EXERCISE:
The lines from the start of the records below through the line containing "crystal; symmetry; system;" are to be copied exactly, both ends included, with nothing added.

=== RECORDED INFORMATION ===

crystal, space group, method, bulk elastic modulus [GPa]
InSiS₃, "Ima2, No. 46", ML-r2SCAN+rVV10, 30.2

Values estimated by a neural network for possibly hypothetical materials (not first-principles results).

crystal; symmetry; system; functional; remark; result
non-crystalline SiO2-Al2O3-Lu2O3 (molar ratio 78:14:7.9); -; -; ML-r²SCAN+rVV10; a learned potential made the glass; avg. bond length 1.777 Å
ZnGaON; P4/nmm; -; ML-r2SCAN; -; lower limit of lattice thermal conductivity 1.42 W/m·K
La5Al2Sb; I4/mcm; -; ML-r2SCAN; -; Poisson's ratio 0.296
La3Bi5O8I4Br4; Cmm2; Cr on Bi's site; ML-r²SCAN+rVV10, against HSE06's band edges; -; deepest defect transition level, from the nearer of the VBM and CBM 0.77 eV
zabuyelite-structured Li2CO3(001)/Ni(111) interface; -; -; ML-r²SCAN+rVV10; -; film–substrate separation 2.43 Å
cadmium indium telluride (CdIn2Te4); #82; -; ML-r²SCAN+rVV10; -; Debye temperature from the mean lattice vibrational frequency 201 K
Sr4Bi4Se7OF4; #2; -; ML-r2SCAN; -; elastic tensor component C13 29 GPa
amorphous La62B28Ta10 oxynitride with 38% N; -; -; ML-r²SCAN+rVV10; a learned potential made the glass; cation coordination number (mean) 5.53
BTiSi2O7; #5; -; ML-r2SCAN; -; frequency of the uppermost LO branch as q → 0 1316 cm⁻¹
HgMgS2; I-42d; -; ML-r²SCAN with spin–orbit coupling; -; magnitude of the valence-band spin splitting 1.78 meV
CoP2S2O4F12; P-1; -; ML-r²SCAN+U+rVV10; -; inverse volume compressibility 16 GPa
Tl4NaH5; #166; -; ML-r²SCAN+rVV10; -; electron effective mass along c 0.33 m_e
MgCu2Te; #123; -; ML-r2SCAN; -; imaginary part of the interband dielectric function at 1 eV 7.6
K2Li2HCl3; #15; -; ML-r²SCAN+rVV10 shifted to the HSE06 gap; -; ideal solar cell efficiency η (thickness L = 0.5 μm, direct absorption) 0.0 %
VW2Hf5B2; P4/mbm; -; ML-r2SCAN; -; energy of formation including the spin-orbit interaction -0.29 eV per atom
non-crystalline Zr0.51Hf0.49O0.63N0.91; -; -; ML-r²SCAN+rVV10; a learned potential made the glass; avg. bond length 2.155 Å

Properties predicted by machine learning for real and hypothetical materials.

crystal; theory; remark; electron barrier [eV]
interface between ZrRh3 and GaAs(001); ML-r²SCAN with HSE06 band edges; this method failed a lab check; 0.6
interface between Ti2Ga3 and β-Ga2O3(010); ML-r²SCAN with HSE06 band edges; this method failed a lab check; 0.2
ScB12 on 4H-SiC(0001); ML-r²SCAN with HSE06 band edges; this method failed a lab check; 1.1
interface between W5Si3 and Si(110), with Al segregated at the interface; ML-r²SCAN with HSE06 band edges; this method failed a lab check; 0.5
Nb3Au on InGaP2(110); ML-r²SCAN with HSE06 band edges; this method failed a lab check; 0.8
interface between Ta5B6 and GaN(000-1); ML-r²SCAN with HSE06 band edges; this method failed a lab check; 0.6
Fe3Pt on Si(001), with segregated S; ML-r²SCAN with HSE06 band edges; this method failed a lab check; 0.5
interface between Co and Si(111), with Sr segregated at the interface; ML-r²SCAN with HSE06 band edges; this method failed a lab check; 0.4
Sc3In on ZnSe(001); ML-r²SCAN with HSE06 band edges; this method failed a lab check; 0.6
interface between GdSi2 and 3C-SiC(001); ML-r²SCAN with HSE06 band edges; "this method failed a lab check; 4f levels left out"; 0.4
interface between LaRu2 and H-terminated diamond(001); ML-r²SCAN with HSE06 band edges; this method failed a lab check; 3.1
interface between Pt2Ge and SiGe(001); ML-r²SCAN with HSE06 band edges; this method failed a lab check; 0.8
ErAu on ZnO(0001); ML-r²SCAN with HSE06 band edges; "this method failed a lab check; 4f levels left out"; -0.5
interface between TaRh3 and GaN(10-10); ML-r²SCAN with HSE06 band edges; this method failed a lab check; 1.1
interface between LaGe and GaN(0001); ML-r²SCAN with HSE06 band edges; this method failed a lab check; 0.6
LaIr2 on Si(001); ML-r²SCAN with HSE06 band edges; this method failed a lab check; 0.5
interface between Y2C and 6H-SiC(0001); ML-r²SCAN with HSE06 band edges; this method failed a lab check; 1.2
interface between WB2 and AlGaSb2(001); ML-r²SCAN with HSE06 band edges; this method failed a lab check; 0.4
interface between VH2 and N-terminated diamond(110); ML-r²SCAN with HSE06 band edges; this method failed a lab check; 2.3
AuIn2 on 4H-SiC(000-1); ML-r²SCAN with HSE06 band edges; this method failed a lab check; 2.3
interface between Ta3B4 and GaSb(110); ML-r²SCAN with HSE06 band edges; this method failed a lab check; 0.2
interface between TaRh3 and α-Ga2O3(0001); ML-r²SCAN with HSE06 band edges; this method failed a lab check; 0.8
La4Sb3 on InGaP2(001); ML-r²SCAN with HSE06 band edges; this method failed a lab check; 0.5
interface between Hf2Ni and AlGaN2(10-10); ML-r²SCAN with HSE06 band edges; this method failed a lab check; 1.4
interface between Pt3In and Ga2AsSb(001); ML-r²SCAN with HSE06 band edges; this method failed a lab check; 0.2
interface between Cu3Se2 and Ge(001); ML-r²SCAN with HSE06 band edges; this method failed a lab check; 0.5
interface between Zr5Ge3 and ZnTe(110); ML-r²SCAN with HSE06 band edges; this method failed a lab check; 0.9
MoRh3 on CdSe(0001); ML-r²SCAN with HSE06 band edges; this method failed a lab check; -0.2
interface between ScZn and GaP(110); ML-r²SCAN with HSE06 band edges; this method failed a lab check; 1.0
ZrGe on AlP(001); ML-r²SCAN with HSE06 band edges; this method failed a lab check; 0.5
MgRh on F-terminated diamond(001); ML-r²SCAN with HSE06 band edges; this method failed a lab check; 0.9
interface between ScNiGa2 and c-BN(110); ML-r²SCAN with HSE06 band edges; this method failed a lab check; 2.8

{"formula": "Lu2TaSe6", "sg": "C2/m", "xc": "ML-r²SCAN+rVV10", "estimated band gap [eV]": 0.00}
{"formula": "Sr2RuGa3", "sg": "P63/mmc", "xc": "ML-DFT-r2SCAN", "estimated band gap [eV]": 0.00}
{"formula": "Pt2AgZn3", "sg": "P4/mmm", "xc": "ML-DFT-r2SCAN", "estimated band gap [eV]": 0.00}
{"formula": "ZnBeAlPN4", "sg": "Pc", "xc": "ML-DFT-r2SCAN", "estimated band gap [eV]": 4.91}
{"formula": "RbSn3Bi7Pt7", "sg": "P42nm", "xc": "ML-r²SCAN+rVV10", "estimated band gap [eV]": 0.00}
{"formula": "La3Au2Zn4", "sg": "C2/m", "xc": "ML-DFT-r2SCAN", "estimated band gap [eV]": 0.00}
{"formula": "Mn2BiAs", "sg": "Pnma", "xc": "ML-DFT-r2SCAN", "estimated band gap [eV]": 0.00}
{"formula": "CaCr5S8", "sg": "F-43m", "xc": "ML-DFT-r2SCAN", "estimated band gap [eV]": 0.00}
{"formula": "Na6Be8O11", "sg": "P-1", "xc": "ML-r²SCAN+U", "estimated band gap [eV]": 4.27}
{"formula": "CaZn3Br6", "sg": "P21/m", "xc": "ML-r²SCAN+rVV10", "estimated band gap [eV]": 2.96}
{"formula": "ZnAs2Cl2", "sg": "R-3m", "xc": "ML-r²SCAN+rVV10", "estimated band gap [eV]": 1.67}
{"formula": "AgHg2AuTe4", "sg": "I-42m", "xc": "ML-r²SCAN+rVV10", "estimated band gap [eV]": 0.00}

SrRhIrB2 in I-4m2 was studied in ML-r²SCAN, where its interband contribution to ε_2 at 5 eV equals 6.82.
Zr2InZn in P4/mmm was studied in ML-r²SCAN, where its interband contribution to ε_2 at 5 eV equals 9.8.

## Ba₃SiO [#185]
ML-DFT-HSE06 results
estimated energy band gap: 0.72 eV

## CsSb [#154]
ML-HSE06+D3 results
estimated energy band gap: 1.14 eV

## Cs₂Rb₃Na₁₀Cl₁₅ [#107]
ML-DFT-HSE06 results
estimated energy band gap: 6.01 eV

## PSbOSe₂ [#160]
ML-DFT-HSE06 results
estimated energy band gap: 0.96 eV

## H7C6NO [P-43m]
ML-DFT-HSE06 results
estimated energy band gap: 5.37 eV

## OsBr6Cl2 [P21/c]
ML-DFT-HSE06 results
estimated energy band gap: 1.05 eV

## GdSi₂Hg₂O₇ [#24]
ML-DFT-HSE06 results
estimated energy band gap: 1.37 eV

## MgGa2TeSe3 [Pnma]
ML-DFT-HSE06 results
estimated energy band gap: 2.18 eV

## Ca₄As₂Se [#227]
ML-HSE06+D3 results
estimated energy band gap: 2.14 eV

## Cs₄PtAu₂ [#122]
ML-DFT-HSE06 results
estimated energy band gap: 1.55 eV

## PNi₂F [#74]
ML-DFT-HSE06 results
estimated energy band gap: 0.00 eV

## Ag₃Be₆O₆(InO₃) [#189]
ML-DFT-HSE06 results
estimated energy band gap: 2.56 eV

## K₃Cd₄PdF₁₄ [#14]
ML-DFT-HSE06 results
estimated energy band gap: 2.78 eV

## K6Co2Si3O12 [Pmm2]
ML-DFT-HSE06 results
estimated energy band gap: 3.10 eV

## Be₂Si₂Ge₄Sb₃P₃ [#3]
an ML model of an optimally tuned hybrid with spin-orbit coupling results
estimated energy band gap: 0.83 eV

## Cs4Rb4Ti3GaAu4 [P21/m]
ML-DFT-HSE06 results
estimated energy band gap: 0.00 eV

## RbV₃O₈ [#11]
ML-DFT-HSE06 results
estimated energy band gap: 3.34 eV

## GeV₄Po₄S₄ [#123]
ML-DFT-HSE06 results
estimated energy band gap: 0.00 eV

## Ba₂BiRuC₆ [#225]
ML-DFT-HSE06 results
estimated energy band gap: 0.00 eV

## Al₂In₄O₉ [#206]
ML-DFT-HSE06 results
estimated energy band gap: 3.52 eV

## LaBiPdS5 [P-1]
ML-DFT-HSE06 results
estimated energy band gap: 0.91 eV

## C₂H₈N₅O₃P [#14]
ML-DFT-HSE06 results
estimated energy band gap: 6.20 eV

## Rb₄PtO₄ [#14]
ML-DFT-HSE06 results
estimated energy band gap: 1.56 eV

## LiCdN [#186]
ML-DFT-HSE06 results
estimated energy band gap: 0.71 eV

## C₉H₇NS₂ [#15]
ML-DD-r2SCANH with spin-orbit coupling results
estimated energy band gap: 4.33 eV

## La₂Fe₂Rh₃C₃ [#129]
ML-DFT-HSE06 results
estimated energy band gap: 0.00 eV

## ordered Cs₀.₂Rb₀.₈H [#71]
ML-DFT-HSE06 results
estimated energy band gap: 3.54 eV

## TaIO5 [C2/c]
ML-DFT-HSE06 results
estimated energy band gap: 3.62 eV

## H₄PbC₁₀S₂O₂ [#62]
ML-DFT-HSE06 results
estimated energy band gap: 2.43 eV

## C₂₄H₂₀Co₃N₁₀O₁₀ [#2]
ML-DFT-HSE06 results
estimated energy band gap: 3.35 eV

## Ca₂Ru₂GeSi [#99]
ML-DFT-HSE06 results
estimated energy band gap: 0.00 eV

## Sm₂Sn₂S₅O₂ [#122]
ML-DFT-HSE06 results
remark: 4f levels left out
estimated energy band gap: 2.61 eV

Neural-network predictions for known or invented materials (not simulated directly)

Q: What does ML-r2SCAN give for Ca4 Co2 Cu8 Zn3 in P2₁/m?
A: The volumetric mass density is 5.80 g cm⁻³.

Task: estimate the ML-r2SCAN result for YLa31 in Pm-3m.
Answer: volumetric mass density 5.98 g cm⁻³

Task: estimate the ML-r2SCAN result for C4 Si1 V8 Zr8 in P3̄1m.
Answer: volumetric mass density 6.20 g cm⁻³

Q: What does ML-r2SCAN give for F8 Li2 Mo1 in P2/c?
A: The volumetric mass density is 3.44 g cm⁻³.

Surrogate-model predictions for materials that may not exist (not calculations):

At the ML-DFT (r2SCAN) level, non-crystalline Mg$_{0.77}$P$_{0.13}$Al$_{0.1}$O$_{1.245}$ (remark: a learned potential made the glass) shows a low-frequency dielectric constant of 9.0.
According to an ML model of a dielectric-dependent hybrid+SOC, YGa0.25Lu0.75O3/LaAl0.75Lu0.25O3 on SrZrO3(001) (remark: this method failed a lab check) has a valence band offset E$_{v}$(YGa$_{0.25}$Lu$_{0.75}$O$_{3}$) − E$_{v}$(LaAl$_{0.75}$Lu$_{0.25}$O$_{3}$) of 0.08 eV.
According to ML-hybrid DFT (HSE06), an oxygen interstitial (O$_{\mathrm{i}}$) in orthorhombic Al$_{3}$YSrO$_{7}$ in Cmm2 (remark: further charges may be stable) has a charge-state transition level (+/0) referenced to the VBM of 0.87 eV.
At the ML-r2SCAN+rVV10 level, triclinic Mo$_{4}$H$_{14}$F$_{2}$N$_{2}$S$_{10}$P$_{2}$U$_{2}$ in P$\bar{1}$ (remark: without LO-TO splitting) shows an ω$_{max}$(Γ) of 3181 cm-1.
According to ML-DFT (r2SCAN), monoclinic SnRu$_{5}$Sc$_{2}$Si$_{2}$ in Pm has a plasma frequency ω$_{p}$ of 2.65 eV.
At the ML-DFT (r2SCAN) level, tetragonal In$_{3}$ScAu$_{4}$Sr$_{2}$ in P$\bar{4}$m2 shows a formation enthalpy of -0.65 eV/atom.
At the ML-DFT (r2SCAN) level, Co4SbTe3 in P63/mmc shows a resistivity ρ at 300 K of 33.3 micro-ohm cm.
At the ML-r2SCAN+rVV10 level, hexagonal Cd$_{4}$Er$_{6}$Cs$_{9}$As$_{2}$Br$_{29}$ in P6$_{3}$/mmc shows a m$_{h}$* of 2.48 mₑ.
According to ML-DFT (r2SCAN), tetragonal Sc$_{7}$YS$_{12}$ in P4/ncc has a high-frequency dielectric constant ε$_{∞}$ of 7.38.
At the ML-r2SCAN+rVV10 level, BaZrO$_{3}$(100) on a BaSrTi$_{2}$O$_{6}$(110) [perovskite (100)] substrate (remark: this method failed a lab check) shows an interfacial work of separation of 2.95 J/m^2.
At the ML-r2SCAN with hybrid band edges level, Si covered by Mg$_{0.9}$Hf$_{0.1}$O$_{1.1}$ (remark: a learned potential made the glass; this method failed a lab check) shows a conduction band discontinuity (Mg$_{0.9}$Hf$_{0.1}$O$_{1.1}$ minus Si) of 1.41 eV.
At the ML-r2SCAN+rVV10 with HSE06 band edges level, monolayer SnS$_{2}$ in contact with Cu(111) (remark: this method failed a lab check) shows an electron barrier height of 0.25 eV.
At the ML-DFT (r2SCAN) level, the interchange of one Al atom and one Cu atom in orthorhombic BiAlCuS in I2$_{1}$2$_{1}$2$_{1}$ (charge: 0) shows a formation energy of a pair of neighbouring anti-site defects of 0.90 eV.
According to ML-DFT (r2SCAN), crystalline RuOsC2 on amorphous HfO2 (remark: a learned potential made the glass) has a work of separation with slabs frozen at the interface geometry of 1.66 J/m^2.
According to ML-r2SCAN+rVV10, the (211) facet of cubic VW$_{2}$Ge in Fm$\bar{3}$m has a specific surface energy of 2.56 J/m^2.
According to ML-r2SCAN with HSE06's shift, amorphous Hf32La29Si22Sr17 oxide (remark: a learned potential made the glass; this method failed a lab check) has a predicted Tauc-plot optical bandgap of 5.71 eV.
At the ML-DFT (r2SCAN) level, the (100) facet of tetragonal In$_{4}$ZnAg in I422 shows a specific surface energy of 0.48 J/m^2.
According to ML-r2SCAN+U and HSE06, MoVO3 in P21/c has a static dielectric constant ε$_{0}$ of 15.7.
At the ML-r2SCAN+rVV10 with HSE06 band edges level, KH(100) grown on Ge(110), fit 2 shows a valence band offset E$_{v}$(KH) − E$_{v}$(Ge) of -1.18 eV.
According to ML-r2SCAN+D4, monoclinic K$_{3}$BS$_{3}$ in P2$_{1}$/c has a bulk elastic modulus of 20.2 GPa.
According to ML-r2SCAN with HSE06's shift, non-crystalline Ca$_{0.54}$Zr$_{0.29}$Si$_{0.17}$O$_{1.46}$ (remark: a learned potential made the glass; this method failed a lab check) has a predicted Tauc-plot optical bandgap of 5.45 eV.
According to ML-DFT (r2SCAN), Ru at infinite dilution in fcc Pt has a dissolution energy from the elemental solute of -0.08 eV.
At the ML-DFT (r2SCAN) level, non-crystalline Si$_{0.63}$Ta$_{0.37}$O$_{2.185}$ (remark: a learned potential made the glass) shows an energy of formation per atom of -2.93 eV/atom.
According to ML-HSE06+SOC, Al0.0625Ga0.9375As0.75P0.25/GaAs on GaAs(001) (remark: this method failed a lab check) has a valence band offset E$_{v}$(Al$_{0.0625}$Ga$_{0.9375}$As$_{0.75}$P$_{0.25}$) − E$_{v}$(GaAs) of -0.11 eV.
Formula, Space group, Method, Remark, Result
Ba2PtTiO6, Fm-3m, ML-HSE06, -, predicted bandgap 2.47 eV
"P42/mnm RuO2(100) on Fm-3m CaO(100), fit 2", -, ML-r2SCAN+rVV10 with HSE06 band edges, this method failed a lab check, E_c − E_F at the interface 4.56 eV
amorphous Si39Ta35Mg18Ti8 oxide, -, ML-r2SCAN, a learned potential made the glass, predicted gap with tail states 3.45 eV
Te impurity in HCP Co at T = 600 K, -, ML-r2SCAN, -, grain-boundary segregation free energy ΔG_seg -0.77 eV
Sr3SnTe2Se2O, "Pmma, No. 51", ML-r2SCAN, -, low-frequency dielectric constant 16.1
Cu2Pd6H, "Fm-3m, No. 225", ML-PBEsol, -, ρ(300 K) 11.6 μΩ·cm
"amorphous Si–La–O (22.4 at.% Si, 13.1 at.% La and 64.5 at.% O)", -, ML-r2SCAN, a learned potential made the glass, predicted gap with tail states 4.56 eV
stack with a mixed oxide of lithium (50%) and rubidium (50%) between amorphous SiO2 and amorphous HfO2, -, ML-r2SCAN, a learned potential made the glass; this method failed a lab check; the HfO2 is largely crystalline, V_th shift -1.609 V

===

EXERCISE RESULT:
crystal, space group, method, bulk elastic modulus [GPa]
InSiS₃, "Ima2, No. 46", ML-r2SCAN+rVV10, 30.2

Values estimated by a neural network for possibly hypothetical materials (not first-principles results).

crystal; symmetry; system; functional; remark; result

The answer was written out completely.